• _Task to complete_: Please copy out the entries below exactly, beginning with the line that contains "Hf 5.878 5.615 23.151" and ending with the line that contains "Hf 5.586 8.267 25.931", and include nothing outside that span.

(Beginning of Supplied entries)

O 0.93 6.538 20
O 1.319 9.906 19.986
O 2.96 4.11 20.146
Hf 5.258 8.361 20.245
O 8.322 0.668 20.342
O 10.599 1.517 20.478
Hf 1.285 2.966 20.604
O 8.689 5.074 20.626
O 7.152 7.291 20.597
O 3.068 8.017 20.779
O 2.666 1.347 20.861
Hf 4.474 3.04 21.02
Hf 0.785 8.318 21.072
O 5.677 4.654 21.325
O 6.435 9.757 21.267
Hf 8.495 8.474 21.614
O 10.164 9.904 21.581
O 5.532 1.437 21.752
O 8.913 2.889 21.964
O 0.598 4.313 22.027
O 3.001 5.909 22.131
O 9.892 7.143 22.134
O 5.229 7.419 22.149
Hf 9.579 0.97 22.352
O 3.882 9.992 22.399
O 3.045 2.993 22.561
Hf 9.444 4.995 22.646
Hf 2.732 0.812 22.858
O 0.709 1.419 22.988
O 1.414 8.369 23.013
O 8.146 10.319 22.955
Hf 3.482 7.857 23.054
Hf 5.811 -0.165 23.151
Hf 5.878 5.615 23.151
O 7.741 5.987 23.192
Hf 2.019 4.73 23.449
O 4.23 1.143 24.214
O 6.423 3.77 24.228
O 10.897 5.737 24.174
O 6.822 1.128 24.397
O 9.304 3.883 24.4
O 3.954 4.516 24.386
O 6.579 9.191 24.435
O 1.856 -0.048 24.549
O 9.447 1.184 24.518
O 2.416 6.608 24.596
O 4.967 6.803 24.558
O 9.647 8.827 24.576
Hf 11.221 7.715 24.726
O 4.033 9.083 24.667
O 1.23 3.36 24.837
Hf 4.876 2.826 25.084
Hf 8.311 10.169 25.106
Hf 11.408 1.47 25.188
Hf 7.926 2.627 25.224
Hf 10.499 4.617 25.933
Hf 5.586 8.267 25.931
Hf 3.673 5.773 26.045
Hf 2.954 9.938 26.083
O 1.225 8.83 26.329
O 6.237 2.539 26.549
O 10.165 6.669 26.548
O 10.21 -0.224 26.71
O 8.075 0.99 26.722
O 2.262 1.059 26.711
O 4.028 3.777 26.741
O 8.478 4.221 26.71
O 1.688 5.248 26.734
O 7.512 8.805 26.708
O 10.621 2.672 26.772
O 5.689 6.24 26.774
O 3.59 7.796 26.785
O 4.953 10.147 26.759
Ti 11.328 9.558 27.991
Ti 9.104 0.401 28.201
Ti 6.709 1.924 28.218
Ti 10.001 6.876 28.348
Ti 8.282 4.433 28.495
Ti 7.529 8.602 28.529
Ti 2.448 1.17 28.553
Ti 4.172 3.585 28.584
Ti 1.664 5.235 28.569
Ti 5.881 6.118 28.566
N 2.815 9.843 28.582
Ti 5.072 10.309 28.605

(End of Supplied entries)

• _Problem solution_:
Hf 5.878 5.615 23.151
O 7.741 5.987 23.192
Hf 2.019 4.73 23.449
O 4.23 1.143 24.214
O 6.423 3.77 24.228
O 10.897 5.737 24.174
O 6.822 1.128 24.397
O 9.304 3.883 24.4
O 3.954 4.516 24.386
O 6.579 9.191 24.435
O 1.856 -0.048 24.549
O 9.447 1.184 24.518
O 2.416 6.608 24.596
O 4.967 6.803 24.558
O 9.647 8.827 24.576
Hf 11.221 7.715 24.726
O 4.033 9.083 24.667
O 1.23 3.36 24.837
Hf 4.876 2.826 25.084
Hf 8.311 10.169 25.106
Hf 11.408 1.47 25.188
Hf 7.926 2.627 25.224
Hf 10.499 4.617 25.933
Hf 5.586 8.267 25.931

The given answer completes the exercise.